- [WORK REQUEST]:
Find every line in the records below that contains "close", and copy it.

- [RAW DATA]:
Calculated properties

Within HSE06, In substituting for Zn (next to 1 Se and 3 Te) in Zn2SeTe (space group P3m1) (1 in 18) is found to have a computed widest band gap in the vicinity of the Fermi level of 1.353 eV and a computed HOMO-LUMO gap of 0.000 eV. Experiment gives undoped ZnSe0.5Te0.5 (alloy, F-43m) a band gap of 2.12 eV.
The neutral Y vacancy (next to 1 Ga, 3 Se and 2 Te) in Y₄GaTeSe₂ (space group P2/m, #10) (supercell of 32 atoms) was studied in r2SCAN, where its D(E) averaged from about 0.4 eV below to about 0.4 eV above EF equals 0.338 states/eV per atom.
Within mBEEF, Pd₃Al (space group Pm3̄m, #221) is found to have a D(E) averaged from about 0.4 eV below to about 0.4 eV above EF of 0.681 states/eV per atom.
TaTiVSnS₈ (space group P2/m, #10) was studied in r2SCAN, where its D(E) averaged from about 0.4 eV below to about 0.4 eV above EF equals 0.235 states/eV per atom, its spin polarization P close to the Fermi level equals 64.27 % and its highest spin moment of any atom equals 1.648 μB.
A Re-for-Mn substitution in Ruddlesden-Popper Sr₃Mn₂O₇ (1-in-8 replacement) was studied in r2SCAN (remark: not the ground state; doubtful), where its computed HOMO-LUMO gap equals 0.000 eV.
Within r2SCAN, the neutral Bi vacancy (6-fold site) in ScBi₃O₆ (space group P2₁/c, #14) (supercell of 40 atoms) is found to have a mean radial shift ⟨Δr⟩ of the defect's first neighbours (negative if inward) of 0.234 Å and a largest atomic shift in the host crystal of 1.145 Å.
Within rev-vdW-DF2, SnAsSe₃ (space group P6₃mc, #186) is found to have a cell volume per atom of 24.7 A^3/atom.
The neutral Tl vacancy in LiTl₂TiCl₆ (space group R3̄, #148) (relative to the pure elements, supercell of 40 atoms) was studied in PET-OMat-S (machine-learned potential), where its formation energy equals 0.63 eV.
Within PET-OMat-S (machine-learned potential), MgPt₂In (space group I4/mmm, #139) is found to have a minimum optical phonon frequency ω_min at the Γ point (imaginary modes negative) of 72.82 cm^-1.
Within PBEsol, the neutral B vacancy (site 2 of 2) in MgTa₃B₈ (space group P6/mmm, #191) (supercell of 48 atoms) is found to have a D(E) averaged from about 0.4 eV below to about 0.4 eV above EF of 0.232 states/eV per atom.
A Te-for-Sb substitution in Ca₃NSb (space group P6₃/mmc, #194) (1-in-6 replacement) was studied in HSE06, where its computed widest band gap in the vicinity of the Fermi level equals 1.278 eV and its computed HOMO-LUMO gap equals 0.000 eV.
MgCd₂Te₃ (space group P3m1, #156) was studied in B3LYP, where its computed widest band gap in the vicinity of the Fermi level equals 1.957 eV and its computed HOMO-LUMO gap equals 1.957 eV.
Within r²SCAN+D4, the neutral Al vacancy (next to 4 Ag and 8 Al) in Ag₆Al₅ (space group Cm, #8) (33-atom cell, Al-rich growth conditions) (remark: doubtful: it includes the strain energy of another functional's geometry) is found to have a formation energy of 0.74 eV.
A Ru-for-Fe substitution (site 2 of 2) in Fe₂TlSnO₆ (space group R3, #146) (1-in-8 replacement) was studied in r2SCAN (remark: doubtful), where its D(E) averaged from about 0.4 eV below to about 0.4 eV above EF equals 0.355 states/eV per atom, its spin polarization P close to the Fermi level equals -8.33 %, its total magnetization of the cell equals 4.535 μB and its highest spin moment of any atom equals 3.873 μB.
La₅Sb₃Br (space group P6₃/mcm, #193) was studied in r2SCAN, where its D(E) averaged from about 0.4 eV below to about 0.4 eV above EF equals 0.729 states/eV per atom.
W2B (space group I4/mcm) was studied in HSE06, where its D(E) averaged from about 0.4 eV below to about 0.4 eV above EF equals 0.413 states/eV per atom.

- [EXERCISE RESULT]:
TaTiVSnS₈ (space group P2/m, #10) was studied in r2SCAN, where its D(E) averaged from about 0.4 eV below to about 0.4 eV above EF equals 0.235 states/eV per atom, its spin polarization P close to the Fermi level equals 64.27 % and its highest spin moment of any atom equals 1.648 μB.
A Ru-for-Fe substitution (site 2 of 2) in Fe₂TlSnO₆ (space group R3, #146) (1-in-8 replacement) was studied in r2SCAN (remark: doubtful), where its D(E) averaged from about 0.4 eV below to about 0.4 eV above EF equals 0.355 states/eV per atom, its spin polarization P close to the Fermi level equals -8.33 %, its total magnetization of the cell equals 4.535 μB and its highest spin moment of any atom equals 3.873 μB.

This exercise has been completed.